> [WHAT IS NEEDED]
Your answer must hold only the lines below from the line containing "Calculations on the (100) surface of LaYMgO4" through the line containing "Calculations on the (01-12)", each reproduced exactly.

Stored items
# Properties predicted by machine learning for known or invented materials (not first-principles results)

With ML-r2SCAN, we obtain for the (010) surface of Li2CdSiO4 (space group Pmn21) an E_vac − E_VBM of 6.19 eV.
With ML-r2SCAN, we obtain for the (10-10) surface of BaCdNF (space group P6_3mc, No. 186) an E_vac − E_VBM of 2.91 eV.
With ML-r2SCAN+U, we obtain for the (201) surface of ZnZrGeO4 (space group Pnma, No. 62) an E_vac − E_VBM of 5.62 eV.
Calculations on the (110) surface of HgTaO3 (space group I4122) with ML-r2SCAN yield an E_vac − E_VBM of 6.80 eV.
Calculations on the (100) surface of LaYMgO4 (space group P2_12_12_1, No. 19) with ML-r2SCAN yield an E_vac − E_VBM of 4.94 eV.
Calculations on the (110) surface of MgSiO3 (space group C2/c) with ML-r2SCAN yield an E_vac − E_VBM of 7.36 eV.
With ML-r2SCAN, we obtain for the (310) surface of NaNbO3 (space group Cmc21) an E_vac − E_VBM of 6.48 eV.
Calculations on the (118) surface of Ce2SbON (space group I-4m2, No. 119) with ML-r2SCAN yield an E_vac − E_VBM of 3.59 eV.
With ML-r2SCAN, we obtain for the (011) surface of YSbSe3 (space group Pnma, No. 62) an E_vac − E_VBM of 5.51 eV.
With ML-r2SCAN+D4, we obtain for the (001) surface of KAu3GeS4 (space group C2/c, No. 15) an E_vac − E_VBM of 5.11 eV.
With ML-r2SCAN+D4, we obtain for the (100) surface of Ge2TeS5 (space group Cmcm, No. 63) an E_vac − E_VBM of 5.62 eV.
Calculations on the (001) surface of MgPa2O6 (space group C2/m, No. 12) with ML-r2SCAN+rVV10 yield an E_vac − E_VBM of 6.53 eV.
With ML-r2SCAN+rVV10, we obtain for the (001) surface of RbCd4As3 (space group P4/mmm) an E_vac − E_VBM of 2.22 eV.
Calculations on the (010) surface of SrCdTa4O12 (space group Cmmm) with ML-r2SCAN yield an E_vac − E_VBM of 6.82 eV.
Calculations on the (113) surface of Mg2SeS (space group P-4m2, No. 115) with ML-r2SCAN yield an E_vac − E_VBM of 6.38 eV.
Calculations on the (01-12) surface of GaHfN2 (space group P-3m1) with ML-LDA yield an E_vac − E_VBM of 4.00 eV.
Calculations on the (101) surface of AuCrSe4 (space group P2/m, No. 10) with ML-r2SCAN yield an E_vac − E_VBM of 5.47 eV.
Calculations on the (100) surface of Ca3Al2O6 (space group P2_1/c, No. 14) with ML-r2SCAN yield an E_vac − E_VBM of 5.06 eV.
Calculations on the (111) surface of LiCa2Cl5 (space group P-1, No. 2) with ML-r2SCAN+rVV10 yield an E_vac − E_VBM of 7.62 eV.
With ML-r2SCAN, we obtain for the (01-12) surface of BaLaNbO5 (space group R-3, No. 148) an E_vac − E_VBM of 4.92 eV.
Calculations on the (100) surface of LiSeS (space group C2, No. 5) with ML-r2SCAN+rVV10 yield an E_vac − E_VBM of 5.27 eV.
With ML-r2SCAN+D4, we obtain for the (01-11) surface of V2CrO8 (space group P-3m1, No. 164) an E_vac − E_VBM of 8.58 eV.
Calculations on the (001) surface of TbTaO4 (space group P-1, No. 2) with ML-r2SCAN (remark: 4f levels left out) yield an E_vac − E_VBM of 7.14 eV.
With ML-r2SCAN, we obtain for the (031) surface of K2Ag2HfTe4 (space group C222, No. 21) an E_vac − E_VBM of 4.53 eV.
Calculations on the (001) surface of Fr4SrZnTe4 (space group C2, No. 5) with ML-r2SCAN+rVV10 yield an E_vac − E_VBM of 3.35 eV.
Calculations on the (011) surface of SrSm2O4 (space group Pnma) with ML-r2SCAN (remark: 4f levels left out) yield an E_vac − E_VBM of 4.89 eV.
With ML-r2SCAN, we obtain for the (110) surface of MgAl2O4 (space group P4/mmm, No. 123) an E_vac − E_VBM of 6.02 eV.
With ML-r2SCAN+rVV10, we obtain for the (110) surface of CuMg2InTe4 (space group Pmn2_1, No. 31) an E_vac − E_VBM of 5.34 eV.
Calculations on the (11-20) surface of HgAlAsSe (space group R3m) with ML-r2SCAN yield an E_vac − E_VBM of 5.60 eV.
Calculations on the (010) surface of (PI6)(I2) (space group P-1, No. 2) with ML-r2SCAN+rVV10 yield an E_vac − E_VBM of 6.06 eV.
Calculations on the (0001) surface of Ba3Ca3Ga6N10 (space group R-3) with ML-r2SCAN yield an E_vac − E_VBM of 2.44 eV.
Calculations on the (001) surface of Cs2SiTe2S (space group C2/m, No. 12) with ML-r2SCAN+rVV10 yield an E_vac − E_VBM of 4.36 eV.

> [SOLUTION]
Calculations on the (100) surface of LaYMgO4 (space group P2_12_12_1, No. 19) with ML-r2SCAN yield an E_vac − E_VBM of 4.94 eV.
Calculations on the (110) surface of MgSiO3 (space group C2/c) with ML-r2SCAN yield an E_vac − E_VBM of 7.36 eV.
With ML-r2SCAN, we obtain for the (310) surface of NaNbO3 (space group Cmc21) an E_vac − E_VBM of 6.48 eV.
Calculations on the (118) surface of Ce2SbON (space group I-4m2, No. 119) with ML-r2SCAN yield an E_vac − E_VBM of 3.59 eV.
With ML-r2SCAN, we obtain for the (011) surface of YSbSe3 (space group Pnma, No. 62) an E_vac − E_VBM of 5.51 eV.
With ML-r2SCAN+D4, we obtain for the (001) surface of KAu3GeS4 (space group C2/c, No. 15) an E_vac − E_VBM of 5.11 eV.
With ML-r2SCAN+D4, we obtain for the (100) surface of Ge2TeS5 (space group Cmcm, No. 63) an E_vac − E_VBM of 5.62 eV.
Calculations on the (001) surface of MgPa2O6 (space group C2/m, No. 12) with ML-r2SCAN+rVV10 yield an E_vac − E_VBM of 6.53 eV.
With ML-r2SCAN+rVV10, we obtain for the (001) surface of RbCd4As3 (space group P4/mmm) an E_vac − E_VBM of 2.22 eV.
Calculations on the (010) surface of SrCdTa4O12 (space group Cmmm) with ML-r2SCAN yield an E_vac − E_VBM of 6.82 eV.
Calculations on the (113) surface of Mg2SeS (space group P-4m2, No. 115) with ML-r2SCAN yield an E_vac − E_VBM of 6.38 eV.
Calculations on the (01-12) surface of GaHfN2 (space group P-3m1) with ML-LDA yield an E_vac − E_VBM of 4.00 eV.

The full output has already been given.